* **What you should do**:
Where the records below show a line containing "At the r²SCAN level, Hf$_5$C$_4$O", start copying; end with the line containing "According to r²SCAN, MgCu4ZnGa2", and copy it too.

* **Extracted material**:
According to r2SCAN+rVV10, La8Ge3AsTe4 (R-3m) has a lightness in the CIE L*a*b* color space of 63, a CIELAB a* of -1, a CIELAB yellow-blue coordinate b* of -4 and a CIELAB chroma C* of 4.
According to r²SCAN, Rh2HfGa (Fm-3m) has a lightness in the CIE L*a*b* color space of 72, a CIELAB a* of 5, a CIELAB yellow-blue coordinate b* of 4 and a CIELAB chroma C* of 7.
According to r²SCAN, ordered Ba$_{0.5}$Ca$_{0.5}$Ga$_2$ (Immm) has a lightness in the CIE L*a*b* color space of 67, a CIELAB a* of 17, a CIELAB yellow-blue coordinate b* of -5 and a CIELAB chroma C* of 18.
According to r²SCAN, La$_2$IrSn$_2$ (C2/m) has a lightness in the CIE L*a*b* color space of 75, a CIELAB a* of 0.00, a CIELAB yellow-blue coordinate b* of 2 and a CIELAB chroma C* of 2.
At the r²SCAN level, Ca3Zn2Sn (Cmmm) shows a lightness in the CIE L*a*b* color space of 81, a CIELAB a* of 0.00, a CIELAB yellow-blue coordinate b* of 8 and a CIELAB chroma C* of 8.
At the r2SCAN+rVV10 level, Ca$_2$LaMgN (P4/mmm) shows a lightness in the CIE L*a*b* color space of 69, a CIELAB a* of 1, a CIELAB yellow-blue coordinate b* of -15 and a CIELAB chroma C* of 15.
At the r²SCAN level, Mg$_4$Au$_5$Al (P4/mmm) shows a lightness in the CIE L*a*b* color space of 95, a CIELAB a* of -1, a CIELAB yellow-blue coordinate b* of 0.00 and a CIELAB chroma C* of 1.
According to r²SCAN, SrMgIn (P4/nmm) has a lightness in the CIE L*a*b* color space of 83, a CIELAB a* of -4, a CIELAB yellow-blue coordinate b* of 14 and a CIELAB chroma C* of 15.
According to r²SCAN, SrMg$_2$In$_4$ (I4/mmm) has a lightness in the CIE L*a*b* color space of 88, a CIELAB a* of 0.00, a CIELAB yellow-blue coordinate b* of -1 and a CIELAB chroma C* of 1.
According to r2SCAN+rVV10, AgSb3 (R-3m) has a lightness in the CIE L*a*b* color space of 93, a CIELAB a* of -1, a CIELAB yellow-blue coordinate b* of -1 and a CIELAB chroma C* of 1.
According to r²SCAN, Ba$_7$Ge$_3$N$_2$ (Cmmm) has a lightness in the CIE L*a*b* color space of 71, a CIELAB a* of 0.00, a CIELAB yellow-blue coordinate b* of -1 and a CIELAB chroma C* of 1.
At the r²SCAN level, Cr$_3$AlC (Pm$\bar{3}$m) shows a lightness in the CIE L*a*b* color space of 75, a CIELAB a* of 2, a CIELAB yellow-blue coordinate b* of -3 and a CIELAB chroma C* of 3.
At the r²SCAN level, Cr$_2$C (P$\bar{3}$m1) shows a lightness in the CIE L*a*b* color space of 82, a CIELAB a* of -3, a CIELAB yellow-blue coordinate b* of 3 and a CIELAB chroma C* of 4.
At the r²SCAN level, Pt$_3$Cu$_2$Zn$_4$ (C2/m) shows a lightness in the CIE L*a*b* color space of 83, a CIELAB a* of 2, a CIELAB yellow-blue coordinate b* of 7 and a CIELAB chroma C* of 8.
At the r²SCAN level, MgRh2Cu (P4/mmm) shows a lightness in the CIE L*a*b* color space of 80, a CIELAB a* of 3, a CIELAB yellow-blue coordinate b* of 1 and a CIELAB chroma C* of 3.
At the r²SCAN level, ZnSc$_6$Se$_3$S$_2$ (C2/m) shows a lightness in the CIE L*a*b* color space of 70, a CIELAB a* of 3, a CIELAB yellow-blue coordinate b* of 11 and a CIELAB chroma C* of 12.
According to r²SCAN, TiPd4 (I4/m) has a lightness in the CIE L*a*b* color space of 86, a CIELAB a* of -5, a CIELAB yellow-blue coordinate b* of -4 and a CIELAB chroma C* of 7.
At the r²SCAN level, Sc$_4$AgAu$_2$Zn (R$\bar{3}$m) shows a lightness in the CIE L*a*b* color space of 65, a CIELAB a* of 7, a CIELAB yellow-blue coordinate b* of -2 and a CIELAB chroma C* of 7.
According to r²SCAN, IrPd$_5$ (P$\bar{6}$m2) has a lightness in the CIE L*a*b* color space of 85, a CIELAB a* of 2, a CIELAB yellow-blue coordinate b* of 1 and a CIELAB chroma C* of 2.
At the r²SCAN level, AuGa$_8$ (I4/mmm) shows a lightness in the CIE L*a*b* color space of 96, a CIELAB a* of 0.00, a CIELAB yellow-blue coordinate b* of 0.00 and a CIELAB chroma C* of 0.00.
At the r²SCAN level, Hf$_5$C$_4$O (C2/m) shows a lightness in the CIE L*a*b* color space of 62, a CIELAB a* of 3, a CIELAB yellow-blue coordinate b* of -2 and a CIELAB chroma C* of 3.
At the r²SCAN level, MgPd$_4$Ag (Cmmm) shows a lightness in the CIE L*a*b* color space of 82, a CIELAB a* of 0.00, a CIELAB yellow-blue coordinate b* of 5 and a CIELAB chroma C* of 5.
According to r²SCAN, MgCu4ZnGa2 (P4/mmm) has a lightness in the CIE L*a*b* color space of 82, a CIELAB a* of -2, a CIELAB yellow-blue coordinate b* of -4 and a CIELAB chroma C* of 4.
At the r²SCAN level, Y$_3$GaC (Pm$\bar{3}$m) shows a lightness in the CIE L*a*b* color space of 73, a CIELAB a* of 3, a CIELAB yellow-blue coordinate b* of -7 and a CIELAB chroma C* of 8.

* **Response to the exercise**:
At the r²SCAN level, Hf$_5$C$_4$O (C2/m) shows a lightness in the CIE L*a*b* color space of 62, a CIELAB a* of 3, a CIELAB yellow-blue coordinate b* of -2 and a CIELAB chroma C* of 3.
At the r²SCAN level, MgPd$_4$Ag (Cmmm) shows a lightness in the CIE L*a*b* color space of 82, a CIELAB a* of 0.00, a CIELAB yellow-blue coordinate b* of 5 and a CIELAB chroma C* of 5.
According to r²SCAN, MgCu4ZnGa2 (P4/mmm) has a lightness in the CIE L*a*b* color space of 82, a CIELAB a* of -2, a CIELAB yellow-blue coordinate b* of -4 and a CIELAB chroma C* of 4.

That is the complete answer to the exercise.